**Work to be completed**:
Output the full set of records exactly.

== Material for the task

r²SCAN+D3(BJ) gives monoclinic AlTaSe4 (space group No. 10) a DOS near EF (about ±0.4 eV) of 0.169 states/eV per atom.
PBEsol predicts that a neutral Mo vacancy (site 3 of 5) in Mo12PtSi3 (space group Pmmm) (32-atom cell) has a DOS near EF (about ±0.4 eV) of 0.651 states/eV per atom.
r2SCAN gives tetragonal ZrNbSn (space group No. 139) a DOS near EF (about ±0.4 eV) of 0.560 states/eV per atom.
WC predicts that Fe substituting for Ni in Sc3Ru2Ni (space group P4/mmm) (1 in 4) has a DOS near EF (about ±0.4 eV) of 0.650 states/eV per atom, a spin polarisation near the Fermi level of -20.94 %, a total spin moment per cell of 2.318 Bohr magnetons and a largest on-site spin moment of 2.404 Bohr magnetons.
OFR2 predicts that tetragonal MgLa3Al2 (space group No. 123) has a DOS near EF (about ±0.4 eV) of 0.749 states/eV per atom.
AM05 gives the Vac(Hf)^0 defect in cubic Ba2HfMoO6 (space group No. 225) (40-atom cell) a DOS near EF (about ±0.4 eV) of 0.228 states/eV per atom, a spin polarisation near the Fermi level of -2.54 %, a total spin moment per cell of 0.580 Bohr magnetons and a largest on-site spin moment of 0.272 Bohr magnetons.
PBEsol gives tetragonal Ti3In (space group No. 123) a DOS near EF (about ±0.4 eV) of 1.538 states/eV per atom.
r²SCAN+D3(BJ) gives the Pb(Sn) defect in trigonal HfSnTe4 (space group No. 156) (1 in 4) a DOS near EF (about ±0.4 eV) of 0.315 states/eV per atom.
r²SCAN+rVV10 predicts that the Cr(V) defect in hexagonal V2GaC (space group No. 194) (1 in 16) has a DOS near EF (about ±0.4 eV) of 0.568 states/eV per atom.
LDA predicts that trigonal ZrTiVN3 (space group No. 156) (remark: doubtful: the cell's symmetry or starting geometry may have kept it from a lower structure) has a DOS near EF (about ±0.4 eV) of 0.561 states/eV per atom.
optB88-vdW gives orthorhombic TaWSe4 (space group No. 51) a DOS near EF (about ±0.4 eV) of 0.487 states/eV per atom.
PBEsol gives the Va(Mn)^0 defect (next to 6 Mn, 4 Ta and 4 V) in tetragonal TaV2Mn3 (space group No. 123) (24-atom cell) a DOS near EF (about ±0.4 eV) of 0.571 states/eV per atom.
PBEsol gives cubic Nb3Mo5 (space group No. 229) a DOS near EF (about ±0.4 eV) of 0.554 states/eV per atom.
AM05 predicts that the Vac(Pd)^0 defect (10-fold site) in hexagonal ScPdSn (space group No. 190) (36-atom cell) has a DOS near EF (about ±0.4 eV) of 0.451 states/eV per atom.
LDA predicts that the Ga(In) defect in tetragonal In (space group No. 139) (1 in 32) has a DOS near EF (about ±0.4 eV) of 0.419 states/eV per atom.
optB88-vdW predicts that the As(Se) defect (next to 3 Cu and 1 Ge) in orthorhombic Cu2GeSe3 (1 in 15) has a DOS near EF (about ±0.4 eV) of 0.253 states/eV per atom.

====

**Output for this task**:
r²SCAN+D3(BJ) gives monoclinic AlTaSe4 (space group No. 10) a DOS near EF (about ±0.4 eV) of 0.169 states/eV per atom.
PBEsol predicts that a neutral Mo vacancy (site 3 of 5) in Mo12PtSi3 (space group Pmmm) (32-atom cell) has a DOS near EF (about ±0.4 eV) of 0.651 states/eV per atom.
r2SCAN gives tetragonal ZrNbSn (space group No. 139) a DOS near EF (about ±0.4 eV) of 0.560 states/eV per atom.
WC predicts that Fe substituting for Ni in Sc3Ru2Ni (space group P4/mmm) (1 in 4) has a DOS near EF (about ±0.4 eV) of 0.650 states/eV per atom, a spin polarisation near the Fermi level of -20.94 %, a total spin moment per cell of 2.318 Bohr magnetons and a largest on-site spin moment of 2.404 Bohr magnetons.
OFR2 predicts that tetragonal MgLa3Al2 (space group No. 123) has a DOS near EF (about ±0.4 eV) of 0.749 states/eV per atom.
AM05 gives the Vac(Hf)^0 defect in cubic Ba2HfMoO6 (space group No. 225) (40-atom cell) a DOS near EF (about ±0.4 eV) of 0.228 states/eV per atom, a spin polarisation near the Fermi level of -2.54 %, a total spin moment per cell of 0.580 Bohr magnetons and a largest on-site spin moment of 0.272 Bohr magnetons.
PBEsol gives tetragonal Ti3In (space group No. 123) a DOS near EF (about ±0.4 eV) of 1.538 states/eV per atom.
r²SCAN+D3(BJ) gives the Pb(Sn) defect in trigonal HfSnTe4 (space group No. 156) (1 in 4) a DOS near EF (about ±0.4 eV) of 0.315 states/eV per atom.
r²SCAN+rVV10 predicts that the Cr(V) defect in hexagonal V2GaC (space group No. 194) (1 in 16) has a DOS near EF (about ±0.4 eV) of 0.568 states/eV per atom.
LDA predicts that trigonal ZrTiVN3 (space group No. 156) (remark: doubtful: the cell's symmetry or starting geometry may have kept it from a lower structure) has a DOS near EF (about ±0.4 eV) of 0.561 states/eV per atom.
optB88-vdW gives orthorhombic TaWSe4 (space group No. 51) a DOS near EF (about ±0.4 eV) of 0.487 states/eV per atom.
PBEsol gives the Va(Mn)^0 defect (next to 6 Mn, 4 Ta and 4 V) in tetragonal TaV2Mn3 (space group No. 123) (24-atom cell) a DOS near EF (about ±0.4 eV) of 0.571 states/eV per atom.
PBEsol gives cubic Nb3Mo5 (space group No. 229) a DOS near EF (about ±0.4 eV) of 0.554 states/eV per atom.
AM05 predicts that the Vac(Pd)^0 defect (10-fold site) in hexagonal ScPdSn (space group No. 190) (36-atom cell) has a DOS near EF (about ±0.4 eV) of 0.451 states/eV per atom.
LDA predicts that the Ga(In) defect in tetragonal In (space group No. 139) (1 in 32) has a DOS near EF (about ±0.4 eV) of 0.419 states/eV per atom.
optB88-vdW predicts that the As(Se) defect (next to 3 Cu and 1 Ge) in orthorhombic Cu2GeSe3 (1 in 15) has a DOS near EF (about ±0.4 eV) of 0.253 states/eV per atom.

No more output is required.